## WORK REQUEST
Below are the records; restate all of them word for word.

++++ INPUT ++++

{"formula": "(110)-oriented antiperovskite Sc₃InN surface", "sg": "#221", "xc": "r²SCAN", "WF [eV]": 2.80}
{"formula": "CuAu-ordered Ga₂AsP", "case": "gap: HSE06, wavelength: 589, thickness: 500", "xc": "r2SCAN with independent particles and HSE06's gap, at long wavelengths", "independent-particle refractive index in the long-wavelength limit": 3.11, "independent-particle birefringence Δn in the long-wavelength limit": 0.003}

First-principles data

According to GGA-PBEsol, orthorhombic ZrCu2Ni2Ga [Imm2] (+1% biaxial strain in (001), no Poisson relaxation) has an electronic density of states near the Fermi level (within about 0.2 eV) of 0.714 states/eV per atom, an E_strain of 2.938 meV per atom and an average in-plane normal stress (+ tensile, − compressive) of 3.494 GPa.
At the r2SCAN meta-GGA level, trigonal Cs3Nb2BiO9 [P-3m1] shows a formation enthalpy of -2.03 eV per atom.
According to GGA-PBEsol, KHBr2 [R-3m] has a calculated band-gap energy of 4.58 eV.
According to r2SCAN meta-GGA, orthorhombic Ga3PN2 [Cmc2_1] has a lowest optical phonon frequency at Γ (imaginary shown as negative) of 115.4 cm⁻¹.
At the rev-vdW-DF2 level, Rb3KH4 [Pm-3m] shows a formation enthalpy of -0.10 eV per atom.
At the MACE-MPA-0 (machine-learned potential) level, tetragonal Ca2ScO3Cl [P4/nmm] (remark: without LO-TO splitting) shows a highest optical phonon frequency at Γ of 691 cm⁻¹.
At the PET-OMat-S+D3(BJ) (machine-learned potential) level, orthorhombic AuC4N3 [Ima2] shows a lowest optical phonon frequency at Γ (imaginary shown as negative) of -115.6 cm⁻¹.
According to MACE-MPA-0 (machine-learned potential), Na2InSbBr6 [R3] has a c44 of 6.36 GPa, a frequency of the highest optical mode at Γ in the computed cell of 163.4 cm⁻¹, a Poisson's ratio ν_H in the Hill approximation of 0.355, a longitudinal wave velocity of the polycrystalline aggregate of 2.477 km/s, a transverse wave speed c_T in a polycrystalline solid of 1.175 km/s and a Debye temperature from elastic wave velocities of 120.0 K.
According to HSE06 hybrid DFT, monoclinic SrCuIn [C2/m] has a formation enthalpy of -0.29 eV per atom.
At the HLE16 level, tetragonal Sr2AlTaO6 [I4/m] shows a mean clamped-ion dielectric constant of 3.962, a n_avg (long-wavelength limit, mean over directions) of 1.990 and a birefringence Δn (n_e − n_o) of 0.001.
At the PET-OMat-S (machine-learned potential) level, Cd2GeSiSb4 [I-4] (at 3 GPa) (remark: without LO-TO splitting) shows a highest optical phonon frequency at Γ of 332 cm⁻¹.
According to GGA-PBEsol, rhombohedral NaIrF6 [R-3] (uniaxial [1-100] strain of +3%) (remark: without LO-TO splitting) has a highest optical phonon frequency at Γ of 661 cm⁻¹.
According to GGA-PBEsol, orthorhombic B2S3 [Cmc2_1] (uniaxial [100] strain of +1%) has a low-frequency dielectric constant of 8.6.
According to GGA-PBEsol, RbNa2Bi [Fm-3m] (remark: doubtful: two programs disagree under PBEsol) has a V/N of 31.6 Å3/atom.
At the DFT-LDA level, orthorhombic ordered In0.25Al0.75Sb [Amm2] shows a V/N of 29.6 Å3/atom.
According to PET-MAD-S 1.6 (machine-learned potential), trigonal CsRbSeF6 [P3m1] has a V/N of 17.6 Å3/atom.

C<sub>18</sub>H<sub>16</sub>O<sub>3</sub> [P2<sub>1</sub>]
functional: r2SCAN+rVV10
NN H–O separation: 1.05 Å
NN C–H separation: 1.08 Å
NN C–O separation: 1.27 Å
NN C–C separation: 1.35 Å

Sr<sub>3</sub>CaBi<sub>2</sub>O<sub>9</sub> [P-1]
functional: DFT (r2SCAN)
elastic constant C<sub>11</sub>: 183 GPa
elastic constant C<sub>12</sub>: 59.4 GPa
elastic constant C<sub>13</sub>: 84.7 GPa
elastic constant C<sub>22</sub>: 190 GPa
elastic constant C<sub>23</sub>: 68.5 GPa
elastic constant C<sub>33</sub>: 211 GPa

MnTiO<sub>4</sub> [I-4m2]
functional: r2SCAN+U shifted to the HSE06 gap
theoretical energy difference ΔE (absorption onset minus band gap): 0.21 eV
direct absorption edge (α = 10 μm⁻¹): 2.17 eV
direct absorption coefficient at 589 nm: 9.9 per μm
limiting efficiency of a 0.5-micrometre-thick solar cell based on the direct absorption spectrum: 22.5 %

Ba<sub>7</sub>Nb<sub>3</sub>O<sub>15</sub> [P1]
functional: DFT (r2SCAN)
volume: 17 A^3/atom

SrCoIrB<sub>2</sub> [I-4m2]
functional: DFT (r2SCAN)
G: 69.6 GPa
modulus of elasticity: 172 GPa
Poisson ratio (ν): 0.23
density ρ: 7.94 g/cc
bulk modulus of elasticity: 99.4 GPa
universal anisotropic index: 1.4

C<sub>4</sub>H<sub>14</sub>GaN [Pnma]
functional: r2SCAN+rVV10
number of electrons in occupied 4p states per Ga atom: 1.8
barycentre of the filled part of the Ga 4p band referenced to the valence band edge E<sub>v</sub>: -0.46 eV
number of electrons in occupied 2p states per C atom: 3.2
barycentre of the filled part of the C 2p band referenced to the valence band edge E<sub>v</sub>: -3.56 eV

γ-Zr(H<sub>2</sub>PO<sub>4</sub>)(PO<sub>4</sub>)·2H<sub>2</sub>O
functional: r2SCAN+rVV10
elastic constant C<sub>11</sub>: 89.3 GPa
elastic constant C<sub>12</sub>: 8.1 GPa
elastic constant C<sub>13</sub>: 12.2 GPa
elastic constant C<sub>22</sub>: 147 GPa
elastic constant C<sub>23</sub>: 7.3 GPa
elastic constant C<sub>33</sub>: 30.9 GPa

LaMoO4 [I41/a]
functional: r2SCAN+U
effective density of states at the valence band edge at room temperature: 3.5e+20 cm⁻³
energy offset ΔE to the next same-spin valence band: 0.01 eV
depth of the opposite-spin valence-band top below the VBM: 2.55 eV

Ba<sub>2</sub>SnTeS<sub>5</sub> [Cmc2<sub>1</sub>]
functional: r2SCAN+rVV10
number of electrons in occupied 5p states per Ba atom: 6.0
occupied Ba 5p band centre relative to E<sub>F</sub>: -13.16 eV
number of electrons in occupied 5s states per Sn atom: 1.4
occupied Sn 5s band centre relative to E<sub>F</sub>: -7.87 eV
number of electrons in occupied 5p states per Sn atom: 2.0
number of electrons in occupied 5s states per Te atom: 1.9

Ra<sub>2</sub>PoO<sub>4</sub> [I4/mmm]
functional: DFT (r2SCAN)
electron band mass: 0.16 mₑ

ordered LaSb<sub>0.5</sub>As<sub>0.5</sub> [R-3m]
functional: r2SCAN+rVV10
G: 38.1 GPa
modulus of elasticity: 95.2 GPa
Poisson ratio (ν): 0.25
density ρ: 6.15 g/cc
bulk modulus of elasticity: 63.8 GPa
universal anisotropic index: 1.1

Lu2CTe [P63/mmc]
functional: DFT (r2SCAN)
Lu-5d N(E<sub>F</sub>) per eV per Lu atom: 0.15
Lu-4f N(E<sub>F</sub>) per eV per Lu atom: 0.001
C-2p N(E<sub>F</sub>) per eV per C atom: 0.038
Te-5s N(E<sub>F</sub>) per eV per Te atom: 0.001
Te-5p N(E<sub>F</sub>) per eV per Te atom: 0.12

++++

## RESULT FOR THIS EXERCISE
{"formula": "(110)-oriented antiperovskite Sc₃InN surface", "sg": "#221", "xc": "r²SCAN", "WF [eV]": 2.80}
{"formula": "CuAu-ordered Ga₂AsP", "case": "gap: HSE06, wavelength: 589, thickness: 500", "xc": "r2SCAN with independent particles and HSE06's gap, at long wavelengths", "independent-particle refractive index in the long-wavelength limit": 3.11, "independent-particle birefringence Δn in the long-wavelength limit": 0.003}

First-principles data

According to GGA-PBEsol, orthorhombic ZrCu2Ni2Ga [Imm2] (+1% biaxial strain in (001), no Poisson relaxation) has an electronic density of states near the Fermi level (within about 0.2 eV) of 0.714 states/eV per atom, an E_strain of 2.938 meV per atom and an average in-plane normal stress (+ tensile, − compressive) of 3.494 GPa.
At the r2SCAN meta-GGA level, trigonal Cs3Nb2BiO9 [P-3m1] shows a formation enthalpy of -2.03 eV per atom.
According to GGA-PBEsol, KHBr2 [R-3m] has a calculated band-gap energy of 4.58 eV.
According to r2SCAN meta-GGA, orthorhombic Ga3PN2 [Cmc2_1] has a lowest optical phonon frequency at Γ (imaginary shown as negative) of 115.4 cm⁻¹.
At the rev-vdW-DF2 level, Rb3KH4 [Pm-3m] shows a formation enthalpy of -0.10 eV per atom.
At the MACE-MPA-0 (machine-learned potential) level, tetragonal Ca2ScO3Cl [P4/nmm] (remark: without LO-TO splitting) shows a highest optical phonon frequency at Γ of 691 cm⁻¹.
At the PET-OMat-S+D3(BJ) (machine-learned potential) level, orthorhombic AuC4N3 [Ima2] shows a lowest optical phonon frequency at Γ (imaginary shown as negative) of -115.6 cm⁻¹.
According to MACE-MPA-0 (machine-learned potential), Na2InSbBr6 [R3] has a c44 of 6.36 GPa, a frequency of the highest optical mode at Γ in the computed cell of 163.4 cm⁻¹, a Poisson's ratio ν_H in the Hill approximation of 0.355, a longitudinal wave velocity of the polycrystalline aggregate of 2.477 km/s, a transverse wave speed c_T in a polycrystalline solid of 1.175 km/s and a Debye temperature from elastic wave velocities of 120.0 K.
According to HSE06 hybrid DFT, monoclinic SrCuIn [C2/m] has a formation enthalpy of -0.29 eV per atom.
At the HLE16 level, tetragonal Sr2AlTaO6 [I4/m] shows a mean clamped-ion dielectric constant of 3.962, a n_avg (long-wavelength limit, mean over directions) of 1.990 and a birefringence Δn (n_e − n_o) of 0.001.
At the PET-OMat-S (machine-learned potential) level, Cd2GeSiSb4 [I-4] (at 3 GPa) (remark: without LO-TO splitting) shows a highest optical phonon frequency at Γ of 332 cm⁻¹.
According to GGA-PBEsol, rhombohedral NaIrF6 [R-3] (uniaxial [1-100] strain of +3%) (remark: without LO-TO splitting) has a highest optical phonon frequency at Γ of 661 cm⁻¹.
According to GGA-PBEsol, orthorhombic B2S3 [Cmc2_1] (uniaxial [100] strain of +1%) has a low-frequency dielectric constant of 8.6.
According to GGA-PBEsol, RbNa2Bi [Fm-3m] (remark: doubtful: two programs disagree under PBEsol) has a V/N of 31.6 Å3/atom.
At the DFT-LDA level, orthorhombic ordered In0.25Al0.75Sb [Amm2] shows a V/N of 29.6 Å3/atom.
According to PET-MAD-S 1.6 (machine-learned potential), trigonal CsRbSeF6 [P3m1] has a V/N of 17.6 Å3/atom.

C<sub>18</sub>H<sub>16</sub>O<sub>3</sub> [P2<sub>1</sub>]
functional: r2SCAN+rVV10
NN H–O separation: 1.05 Å
NN C–H separation: 1.08 Å
NN C–O separation: 1.27 Å
NN C–C separation: 1.35 Å

Sr<sub>3</sub>CaBi<sub>2</sub>O<sub>9</sub> [P-1]
functional: DFT (r2SCAN)
elastic constant C<sub>11</sub>: 183 GPa
elastic constant C<sub>12</sub>: 59.4 GPa
elastic constant C<sub>13</sub>: 84.7 GPa
elastic constant C<sub>22</sub>: 190 GPa
elastic constant C<sub>23</sub>: 68.5 GPa
elastic constant C<sub>33</sub>: 211 GPa

MnTiO<sub>4</sub> [I-4m2]
functional: r2SCAN+U shifted to the HSE06 gap
theoretical energy difference ΔE (absorption onset minus band gap): 0.21 eV
direct absorption edge (α = 10 μm⁻¹): 2.17 eV
direct absorption coefficient at 589 nm: 9.9 per μm
limiting efficiency of a 0.5-micrometre-thick solar cell based on the direct absorption spectrum: 22.5 %

Ba<sub>7</sub>Nb<sub>3</sub>O<sub>15</sub> [P1]
functional: DFT (r2SCAN)
volume: 17 A^3/atom

SrCoIrB<sub>2</sub> [I-4m2]
functional: DFT (r2SCAN)
G: 69.6 GPa
modulus of elasticity: 172 GPa
Poisson ratio (ν): 0.23
density ρ: 7.94 g/cc
bulk modulus of elasticity: 99.4 GPa
universal anisotropic index: 1.4

C<sub>4</sub>H<sub>14</sub>GaN [Pnma]
functional: r2SCAN+rVV10
number of electrons in occupied 4p states per Ga atom: 1.8
barycentre of the filled part of the Ga 4p band referenced to the valence band edge E<sub>v</sub>: -0.46 eV
number of electrons in occupied 2p states per C atom: 3.2
barycentre of the filled part of the C 2p band referenced to the valence band edge E<sub>v</sub>: -3.56 eV

γ-Zr(H<sub>2</sub>PO<sub>4</sub>)(PO<sub>4</sub>)·2H<sub>2</sub>O
functional: r2SCAN+rVV10
elastic constant C<sub>11</sub>: 89.3 GPa
elastic constant C<sub>12</sub>: 8.1 GPa
elastic constant C<sub>13</sub>: 12.2 GPa
elastic constant C<sub>22</sub>: 147 GPa
elastic constant C<sub>23</sub>: 7.3 GPa
elastic constant C<sub>33</sub>: 30.9 GPa

LaMoO4 [I41/a]
functional: r2SCAN+U
effective density of states at the valence band edge at room temperature: 3.5e+20 cm⁻³
energy offset ΔE to the next same-spin valence band: 0.01 eV
depth of the opposite-spin valence-band top below the VBM: 2.55 eV

Ba<sub>2</sub>SnTeS<sub>5</sub> [Cmc2<sub>1</sub>]
functional: r2SCAN+rVV10
number of electrons in occupied 5p states per Ba atom: 6.0
occupied Ba 5p band centre relative to E<sub>F</sub>: -13.16 eV
number of electrons in occupied 5s states per Sn atom: 1.4
occupied Sn 5s band centre relative to E<sub>F</sub>: -7.87 eV
number of electrons in occupied 5p states per Sn atom: 2.0
number of electrons in occupied 5s states per Te atom: 1.9

Ra<sub>2</sub>PoO<sub>4</sub> [I4/mmm]
functional: DFT (r2SCAN)
electron band mass: 0.16 mₑ

ordered LaSb<sub>0.5</sub>As<sub>0.5</sub> [R-3m]
functional: r2SCAN+rVV10
G: 38.1 GPa
modulus of elasticity: 95.2 GPa
Poisson ratio (ν): 0.25
density ρ: 6.15 g/cc
bulk modulus of elasticity: 63.8 GPa
universal anisotropic index: 1.1

Lu2CTe [P63/mmc]
functional: DFT (r2SCAN)
Lu-5d N(E<sub>F</sub>) per eV per Lu atom: 0.15
Lu-4f N(E<sub>F</sub>) per eV per Lu atom: 0.001
C-2p N(E<sub>F</sub>) per eV per C atom: 0.038
Te-5s N(E<sub>F</sub>) per eV per Te atom: 0.001
Te-5p N(E<sub>F</sub>) per eV per Te atom: 0.12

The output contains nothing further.